* _EXERCISE BRIEF_
Once you find the line with "YZrRe3Ir in P63mc" in the data that follows, repeat it and every line after it exactly, through the line with "La in P4132".
── RECORDS SUPPLIED
Calculated properties

Lu16W7ReO47N in P1 by r2SCANh → density 9.77 g/cm3, decomposition energy (negative if stable) 31 meV per atom
Hf2Ta13Hg3 in Cmm2 by r2SCAN meta-GGA → density 16.13 g/cm3, decomposition energy (negative if stable) 57 meV per atom, cohesive energy (E_coh) 6.51 eV atom⁻¹, electronic density of states at the Fermi level N(EF) 0.85 per eV per atom
RbCa23Zr3TaO32 in Amm2 by r2SCAN0 → density 3.75 g/cm3, decomposition energy (negative if stable) 35 meV per atom
cobalt orthoborate in Pnnm by r2SCAN meta-GGA → density 4.72 g/cm3, cohesive energy (E_coh) 5.75 eV atom⁻¹
Ba3Rh2O9 in R-3c by r2SCAN meta-GGA → density 6.31 g/cm3, decomposition energy (negative if stable) -16 meV per atom, cohesive energy (E_coh) 4.84 eV atom⁻¹
U2ZrN3 in P-3m1 by r2SCAN meta-GGA → density 12.23 g/cm3, decomposition energy (negative if stable) 3 meV per atom, cohesive energy (E_coh) 6.86 eV atom⁻¹, electronic density of states at the Fermi level N(EF) 0.48 per eV per atom
YZrRe3Ir in P63mc by r2SCAN meta-GGA → density 14.51 g/cm3, cohesive energy (E_coh) 7.07 eV atom⁻¹, electronic density of states at the Fermi level N(EF) 0.579 per eV per atom
La in P4132 by r2SCAN+rVV10 → density 6.35 g/cm3, decomposition energy (negative if stable) 93 meV per atom, cohesive energy (E_coh) 4.15 eV atom⁻¹, electronic density of states at the Fermi level N(EF) 1.10 per eV per atom; vs expt.: La (P63/mmc): cohesive energy = 103.1 kcal/mol (heat of vaporization at 0 K); La (hcp, P63/mmc): density = 6.17 g/cm³
AuScO2 in P63/mmc by r2SCAN meta-GGA → density 8.24 g/cm3, decomposition energy (negative if stable) 15 meV per atom, cohesive energy (E_coh) 5.69 eV atom⁻¹
NaSrZnSiC6 in P-3m1 by r2SCAN meta-GGA → density 3.27 g/cm3, decomposition energy (negative if stable) 24 meV per atom, cohesive energy (E_coh) 5.61 eV atom⁻¹, electronic density of states at the Fermi level N(EF) 0.18 per eV per atom
BaSm2ZnSe5 in I4/mcm by r2SCAN+rVV10 → density 6.47 g/cm3, decomposition energy (negative if stable) 41 meV per atom
Zr3N2S2 in R-3m by r2SCAN+D4 → density 5.43 g/cm3, decomposition energy (negative if stable) 171 meV per atom, electronic density of states at the Fermi level N(EF) 0.29 per eV per atom
Zr4NbMo12SbO48 in P31m by r2SCAN+rVV10 → density 4.17 g/cm3, decomposition energy (negative if stable) 46 meV per atom, cohesive energy (E_coh) 6.06 eV atom⁻¹
Sc2Si2S7 in P21/c by r2SCAN meta-GGA → density 2.67 g/cm3, decomposition energy (negative if stable) 128 meV per atom, cohesive energy (E_coh) 4.75 eV atom⁻¹
Be2Zn3Al5As5Te5 in P-4 by r2SCAN meta-GGA → density 4.62 g/cm3, decomposition energy (negative if stable) 41 meV per atom, cohesive energy (E_coh) 3.32 eV atom⁻¹
Ba2Y2Bi3 in R-3m by r2SCAN+rVV10 → density 6.30 g/cm3, decomposition energy (negative if stable) 141 meV per atom, cohesive energy (E_coh) 3.95 eV atom⁻¹, electronic density of states at the Fermi level N(EF) 0.08 per eV per atom
D0a NbPt3 by r2SCAN meta-GGA → density 18.00 g/cm3, decomposition energy (negative if stable) -77 meV per atom, cohesive energy (E_coh) 6.59 eV atom⁻¹, electronic density of states at the Fermi level N(EF) 0.56 per eV per atom
Nb18O19 in P4/mmm by r2SCANh → density 7.24 g/cm3, decomposition energy (negative if stable) 30 meV per atom
4H-silicon carbide by r2SCAN+rVV10 → density 3.23 g/cm3, decomposition energy (negative if stable) -318 meV per atom, cohesive energy (E_coh) 6.59 eV atom⁻¹; vs expt.: density = 3.21 g/cm³ (mixed 4H and 6H, ceramic, sintered with 1.5 wt% C added, about 0.6 wt% O in powder); SiC (phase not stated): cohesive energy = 294.9 kcal/mol
Pb3ZrTi2O12 in P2/c by r2SCAN+rVV10 → density 7.67 g/cm3, decomposition energy (negative if stable) 18 meV per atom, cohesive energy (E_coh) 5.55 eV atom⁻¹
Ti4Al2Bi in I4/mmm by r2SCAN meta-GGA → density 6.02 g/cm3, decomposition energy (negative if stable) 23 meV per atom, cohesive energy (E_coh) 4.37 eV atom⁻¹, electronic density of states at the Fermi level N(EF) 0.73 per eV per atom
KLaMgWO6 in Pc by r2SCAN meta-GGA → density 6.45 g/cm3, decomposition energy (negative if stable) 17 meV per atom, cohesive energy (E_coh) 6.03 eV atom⁻¹
SmIr2Si2 in I4/mmm by r2SCAN meta-GGA → density 11.72 g/cm3, decomposition energy (negative if stable) -97 meV per atom, electronic density of states at the Fermi level N(EF) 0.38 per eV per atom
CsBa4Ge3 in I4/mcm by r2SCAN+rVV10 → density 4.86 g/cm3, decomposition energy (negative if stable) 100 meV per atom, cohesive energy (E_coh) 3.25 eV atom⁻¹, electronic density of states at the Fermi level N(EF) 0.53 per eV per atom
Ta2Sb3Se2S2 in P-1 by r2SCAN+D4 → density 6.95 g/cm3, decomposition energy (negative if stable) 36 meV per atom, electronic density of states at the Fermi level N(EF) 0.27 per eV per atom
Sr3IrO6 in R-3c by r2SCAN meta-GGA → density 5.97 g/cm3, decomposition energy (negative if stable) 14 meV per atom, cohesive energy (E_coh) 5.25 eV atom⁻¹
Mg8TiHg5Zn2 in Pmm2 by r2SCAN meta-GGA → density 7.31 g/cm3, decomposition energy (negative if stable) 106 meV per atom, cohesive energy (E_coh) 1.61 eV atom⁻¹, electronic density of states at the Fermi level N(EF) 0.33 per eV per atom
Al2Te5 in C2/c by r2SCAN+rVV10 → density 4.82 g/cm3, decomposition energy (negative if stable) 15 meV per atom
SmTaON2 in Pmn21 by r2SCAN meta-GGA → density 9.83 g/cm3
Mn5As4 in P-43m by r2SCAN meta-GGA → density 5.93 g/cm3, decomposition energy (negative if stable) 108 meV per atom, cohesive energy (E_coh) 3.40 eV atom⁻¹, electronic density of states at the Fermi level N(EF) 0.31 per eV per atom
SrNiO3 in P-3c1 by r2SCAN+U → density 5.38 g/cm3, decomposition energy (negative if stable) -45 meV per atom
SrPb2NdAlTi3O12 in C2/c by r2SCAN meta-GGA → density 7.14 g/cm3, decomposition energy (negative if stable) 35 meV per atom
────
* _EXERCISE OUTPUT_
YZrRe3Ir in P63mc by r2SCAN meta-GGA → density 14.51 g/cm3, cohesive energy (E_coh) 7.07 eV atom⁻¹, electronic density of states at the Fermi level N(EF) 0.579 per eV per atom
La in P4132 by r2SCAN+rVV10 → density 6.35 g/cm3, decomposition energy (negative if stable) 93 meV per atom, cohesive energy (E_coh) 4.15 eV atom⁻¹, electronic density of states at the Fermi level N(EF) 1.10 per eV per atom; vs expt.: La (P63/mmc): cohesive energy = 103.1 kcal/mol (heat of vaporization at 0 K); La (hcp, P63/mmc): density = 6.17 g/cm³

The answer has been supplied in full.